ASSIGNMENT:
What is expected is a word-for-word copy of all the entries.

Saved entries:
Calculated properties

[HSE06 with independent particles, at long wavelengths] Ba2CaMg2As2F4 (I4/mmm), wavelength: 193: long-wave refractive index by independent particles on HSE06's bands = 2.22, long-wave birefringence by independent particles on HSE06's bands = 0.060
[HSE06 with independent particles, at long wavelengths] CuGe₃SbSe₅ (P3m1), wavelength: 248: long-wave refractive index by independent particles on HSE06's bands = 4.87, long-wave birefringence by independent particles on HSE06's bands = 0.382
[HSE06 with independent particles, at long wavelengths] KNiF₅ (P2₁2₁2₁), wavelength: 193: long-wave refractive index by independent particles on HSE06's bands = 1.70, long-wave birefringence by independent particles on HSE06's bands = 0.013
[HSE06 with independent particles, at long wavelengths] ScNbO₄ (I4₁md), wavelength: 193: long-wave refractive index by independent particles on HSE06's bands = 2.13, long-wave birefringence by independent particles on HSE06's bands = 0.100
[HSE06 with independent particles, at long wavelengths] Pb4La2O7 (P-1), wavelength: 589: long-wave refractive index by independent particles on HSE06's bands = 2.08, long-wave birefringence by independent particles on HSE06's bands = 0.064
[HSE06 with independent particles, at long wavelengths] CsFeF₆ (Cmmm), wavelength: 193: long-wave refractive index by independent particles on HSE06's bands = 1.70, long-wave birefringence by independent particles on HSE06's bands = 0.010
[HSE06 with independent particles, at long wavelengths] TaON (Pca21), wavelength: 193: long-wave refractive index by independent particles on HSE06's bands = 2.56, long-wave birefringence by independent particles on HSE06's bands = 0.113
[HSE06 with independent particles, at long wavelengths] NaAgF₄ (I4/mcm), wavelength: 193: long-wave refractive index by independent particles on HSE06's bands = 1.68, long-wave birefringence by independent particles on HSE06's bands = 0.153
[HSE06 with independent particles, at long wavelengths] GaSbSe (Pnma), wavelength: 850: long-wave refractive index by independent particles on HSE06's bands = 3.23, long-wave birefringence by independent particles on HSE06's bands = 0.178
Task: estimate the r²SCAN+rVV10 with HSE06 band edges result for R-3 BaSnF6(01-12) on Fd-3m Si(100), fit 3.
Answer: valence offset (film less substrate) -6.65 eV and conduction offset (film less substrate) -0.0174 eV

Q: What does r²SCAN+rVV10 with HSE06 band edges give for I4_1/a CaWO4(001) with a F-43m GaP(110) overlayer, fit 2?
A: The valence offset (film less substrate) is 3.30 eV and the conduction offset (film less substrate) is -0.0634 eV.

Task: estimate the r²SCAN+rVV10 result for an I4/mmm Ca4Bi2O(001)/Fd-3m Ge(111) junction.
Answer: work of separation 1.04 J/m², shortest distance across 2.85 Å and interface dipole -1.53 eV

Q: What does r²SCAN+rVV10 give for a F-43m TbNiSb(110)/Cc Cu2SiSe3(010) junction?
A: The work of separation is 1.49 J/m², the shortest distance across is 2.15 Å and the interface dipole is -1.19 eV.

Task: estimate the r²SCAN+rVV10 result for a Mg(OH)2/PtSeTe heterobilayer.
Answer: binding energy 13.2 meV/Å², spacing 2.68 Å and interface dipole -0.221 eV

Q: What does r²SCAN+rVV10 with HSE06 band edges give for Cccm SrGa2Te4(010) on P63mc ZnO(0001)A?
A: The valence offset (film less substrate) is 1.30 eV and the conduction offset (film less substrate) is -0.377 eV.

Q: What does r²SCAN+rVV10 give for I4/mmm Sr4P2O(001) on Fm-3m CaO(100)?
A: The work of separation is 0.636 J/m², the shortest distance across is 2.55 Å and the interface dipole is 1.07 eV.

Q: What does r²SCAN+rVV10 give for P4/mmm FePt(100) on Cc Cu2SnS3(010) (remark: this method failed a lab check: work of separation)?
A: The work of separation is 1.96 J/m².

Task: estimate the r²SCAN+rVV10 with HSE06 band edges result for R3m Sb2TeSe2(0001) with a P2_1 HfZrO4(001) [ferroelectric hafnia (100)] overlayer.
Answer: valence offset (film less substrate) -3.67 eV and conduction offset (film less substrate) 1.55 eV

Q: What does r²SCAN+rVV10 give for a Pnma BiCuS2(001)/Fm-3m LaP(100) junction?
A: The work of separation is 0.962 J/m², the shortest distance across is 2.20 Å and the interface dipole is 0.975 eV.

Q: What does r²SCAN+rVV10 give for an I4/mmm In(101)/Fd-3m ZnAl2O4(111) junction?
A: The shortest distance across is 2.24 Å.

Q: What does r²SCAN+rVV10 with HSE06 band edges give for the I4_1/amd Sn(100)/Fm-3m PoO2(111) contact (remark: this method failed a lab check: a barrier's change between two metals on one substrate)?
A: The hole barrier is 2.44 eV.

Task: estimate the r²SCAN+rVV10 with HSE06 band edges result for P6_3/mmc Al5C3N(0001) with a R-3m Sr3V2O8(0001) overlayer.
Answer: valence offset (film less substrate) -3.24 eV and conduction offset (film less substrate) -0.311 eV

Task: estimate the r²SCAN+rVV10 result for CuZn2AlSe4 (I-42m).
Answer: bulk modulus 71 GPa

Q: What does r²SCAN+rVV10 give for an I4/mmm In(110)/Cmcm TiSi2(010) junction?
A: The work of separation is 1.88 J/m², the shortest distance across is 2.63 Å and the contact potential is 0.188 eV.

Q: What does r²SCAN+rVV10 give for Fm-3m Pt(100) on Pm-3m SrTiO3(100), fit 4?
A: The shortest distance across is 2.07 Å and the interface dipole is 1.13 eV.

OUTPUT OF THE EXERCISE:
Calculated properties

[HSE06 with independent particles, at long wavelengths] Ba2CaMg2As2F4 (I4/mmm), wavelength: 193: long-wave refractive index by independent particles on HSE06's bands = 2.22, long-wave birefringence by independent particles on HSE06's bands = 0.060
[HSE06 with independent particles, at long wavelengths] CuGe₃SbSe₅ (P3m1), wavelength: 248: long-wave refractive index by independent particles on HSE06's bands = 4.87, long-wave birefringence by independent particles on HSE06's bands = 0.382
[HSE06 with independent particles, at long wavelengths] KNiF₅ (P2₁2₁2₁), wavelength: 193: long-wave refractive index by independent particles on HSE06's bands = 1.70, long-wave birefringence by independent particles on HSE06's bands = 0.013
[HSE06 with independent particles, at long wavelengths] ScNbO₄ (I4₁md), wavelength: 193: long-wave refractive index by independent particles on HSE06's bands = 2.13, long-wave birefringence by independent particles on HSE06's bands = 0.100
[HSE06 with independent particles, at long wavelengths] Pb4La2O7 (P-1), wavelength: 589: long-wave refractive index by independent particles on HSE06's bands = 2.08, long-wave birefringence by independent particles on HSE06's bands = 0.064
[HSE06 with independent particles, at long wavelengths] CsFeF₆ (Cmmm), wavelength: 193: long-wave refractive index by independent particles on HSE06's bands = 1.70, long-wave birefringence by independent particles on HSE06's bands = 0.010
[HSE06 with independent particles, at long wavelengths] TaON (Pca21), wavelength: 193: long-wave refractive index by independent particles on HSE06's bands = 2.56, long-wave birefringence by independent particles on HSE06's bands = 0.113
[HSE06 with independent particles, at long wavelengths] NaAgF₄ (I4/mcm), wavelength: 193: long-wave refractive index by independent particles on HSE06's bands = 1.68, long-wave birefringence by independent particles on HSE06's bands = 0.153
[HSE06 with independent particles, at long wavelengths] GaSbSe (Pnma), wavelength: 850: long-wave refractive index by independent particles on HSE06's bands = 3.23, long-wave birefringence by independent particles on HSE06's bands = 0.178
Task: estimate the r²SCAN+rVV10 with HSE06 band edges result for R-3 BaSnF6(01-12) on Fd-3m Si(100), fit 3.
Answer: valence offset (film less substrate) -6.65 eV and conduction offset (film less substrate) -0.0174 eV

Q: What does r²SCAN+rVV10 with HSE06 band edges give for I4_1/a CaWO4(001) with a F-43m GaP(110) overlayer, fit 2?
A: The valence offset (film less substrate) is 3.30 eV and the conduction offset (film less substrate) is -0.0634 eV.

Task: estimate the r²SCAN+rVV10 result for an I4/mmm Ca4Bi2O(001)/Fd-3m Ge(111) junction.
Answer: work of separation 1.04 J/m², shortest distance across 2.85 Å and interface dipole -1.53 eV

Q: What does r²SCAN+rVV10 give for a F-43m TbNiSb(110)/Cc Cu2SiSe3(010) junction?
A: The work of separation is 1.49 J/m², the shortest distance across is 2.15 Å and the interface dipole is -1.19 eV.

Task: estimate the r²SCAN+rVV10 result for a Mg(OH)2/PtSeTe heterobilayer.
Answer: binding energy 13.2 meV/Å², spacing 2.68 Å and interface dipole -0.221 eV

Q: What does r²SCAN+rVV10 with HSE06 band edges give for Cccm SrGa2Te4(010) on P63mc ZnO(0001)A?
A: The valence offset (film less substrate) is 1.30 eV and the conduction offset (film less substrate) is -0.377 eV.

Q: What does r²SCAN+rVV10 give for I4/mmm Sr4P2O(001) on Fm-3m CaO(100)?
A: The work of separation is 0.636 J/m², the shortest distance across is 2.55 Å and the interface dipole is 1.07 eV.

Q: What does r²SCAN+rVV10 give for P4/mmm FePt(100) on Cc Cu2SnS3(010) (remark: this method failed a lab check: work of separation)?
A: The work of separation is 1.96 J/m².

Task: estimate the r²SCAN+rVV10 with HSE06 band edges result for R3m Sb2TeSe2(0001) with a P2_1 HfZrO4(001) [ferroelectric hafnia (100)] overlayer.
Answer: valence offset (film less substrate) -3.67 eV and conduction offset (film less substrate) 1.55 eV

Q: What does r²SCAN+rVV10 give for a Pnma BiCuS2(001)/Fm-3m LaP(100) junction?
A: The work of separation is 0.962 J/m², the shortest distance across is 2.20 Å and the interface dipole is 0.975 eV.

Q: What does r²SCAN+rVV10 give for an I4/mmm In(101)/Fd-3m ZnAl2O4(111) junction?
A: The shortest distance across is 2.24 Å.

Q: What does r²SCAN+rVV10 with HSE06 band edges give for the I4_1/amd Sn(100)/Fm-3m PoO2(111) contact (remark: this method failed a lab check: a barrier's change between two metals on one substrate)?
A: The hole barrier is 2.44 eV.

Task: estimate the r²SCAN+rVV10 with HSE06 band edges result for P6_3/mmc Al5C3N(0001) with a R-3m Sr3V2O8(0001) overlayer.
Answer: valence offset (film less substrate) -3.24 eV and conduction offset (film less substrate) -0.311 eV

Task: estimate the r²SCAN+rVV10 result for CuZn2AlSe4 (I-42m).
Answer: bulk modulus 71 GPa

Q: What does r²SCAN+rVV10 give for an I4/mmm In(110)/Cmcm TiSi2(010) junction?
A: The work of separation is 1.88 J/m², the shortest distance across is 2.63 Å and the contact potential is 0.188 eV.

Q: What does r²SCAN+rVV10 give for Fm-3m Pt(100) on Pm-3m SrTiO3(100), fit 4?
A: The shortest distance across is 2.07 Å and the interface dipole is 1.13 eV.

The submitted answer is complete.